§ Task to complete: Below are lines of data; restate word for word those running from the line containing "At the ML-r²SCAN level, PtSi" to the line containing "At the ML-r²SCAN level, the MoAl5/BAs(110)", inclusive, and no others.

Stored items

# Neural-network predictions for possibly hypothetical materials (not simulated directly)

According to ML-r²SCAN, the ZrCu5/AlGaN2(000-1) interface has an interfacial energy γ of 0.67 J m⁻².
According to ML-r²SCAN, LaH2 on AlGaAs2(110) has an interfacial energy γ of -0.54 J m⁻².
At the ML-r²SCAN level, the Yb3Ge5/3C-SiC(001) interface shows an interfacial energy γ of 1.95 J m⁻².
According to ML-r²SCAN, the TaIr/F-terminated diamond(001) interface has an interfacial energy γ of -1.30 J m⁻².
According to ML-r²SCAN, the YC2/GaN(000-1) interface has an interfacial energy γ of 0.72 J m⁻².
According to ML-r²SCAN, ZrBi on ZnO(0001) has an interfacial energy γ of -2.68 J m⁻².
According to ML-r²SCAN, the Cr3Ga/AlAs(110) interface has an interfacial energy γ of 1.78 J m⁻².
According to ML-r²SCAN, the YRh/InGaP2(001) interface has an interfacial energy γ of -0.68 J m⁻².
At the ML-r²SCAN level, the VCoSi/Si(111) interface, with interfacial Al shows an interfacial energy γ of 1.20 J m⁻².
According to ML-r²SCAN, Pt3Pb on β-Ga2O3(001) has an interfacial energy γ of 1.29 J m⁻².
At the ML-r²SCAN level, PtSi on GaN(000-1) shows an interfacial energy γ of 1.09 J m⁻².
At the ML-r²SCAN level, the LaH2/Ge(110) interface shows an interfacial energy γ of -0.21 J m⁻².
At the ML-r²SCAN level, the MoAl5/BAs(110) interface shows an interfacial energy γ of 1.31 J m⁻².
At the ML-r²SCAN level, the CaBi2/BeTe(110) interface shows an interfacial energy γ of -0.52 J m⁻².
At the ML-r²SCAN level, the Er2Pt/GaSb(110) interface shows an interfacial energy γ of -0.43 J m⁻².
At the ML-r²SCAN level, the Lu/InGaAs2(001) interface shows an interfacial energy γ of -3.22 J m⁻².
At the ML-r²SCAN level, Ta3Sn on AlP(110) shows an interfacial energy γ of 0.91 J m⁻².
According to ML-r²SCAN, the Lu/H-terminated diamond(001) interface has an interfacial energy γ of 1.27 J m⁻².
At the ML-r²SCAN level, the C49-TiSi2/AlGaN2(0001) interface shows an interfacial energy γ of 0.76 J m⁻².
According to ML-r²SCAN, the SrSi/ZnO(0001) interface has an interfacial energy γ of -2.70 J m⁻².
At the ML-r²SCAN level, the ZrAg/BP(001) interface shows an interfacial energy γ of 0.19 J m⁻².
According to ML-r²SCAN, Yb3Ge5 on InGaAs2(001) has an interfacial energy γ of 0.14 J m⁻².
According to ML-r²SCAN, the Ti3SiC2/Ga2AsSb(001) interface has an interfacial energy γ of -0.67 J m⁻².
At the ML-r²SCAN level, Sc3CoC4 on Si(111), with segregated Se shows an interfacial energy γ of -0.02 J m⁻².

§ Response to the exercise:
At the ML-r²SCAN level, PtSi on GaN(000-1) shows an interfacial energy γ of 1.09 J m⁻².
At the ML-r²SCAN level, the LaH2/Ge(110) interface shows an interfacial energy γ of -0.21 J m⁻².
At the ML-r²SCAN level, the MoAl5/BAs(110) interface shows an interfacial energy γ of 1.31 J m⁻².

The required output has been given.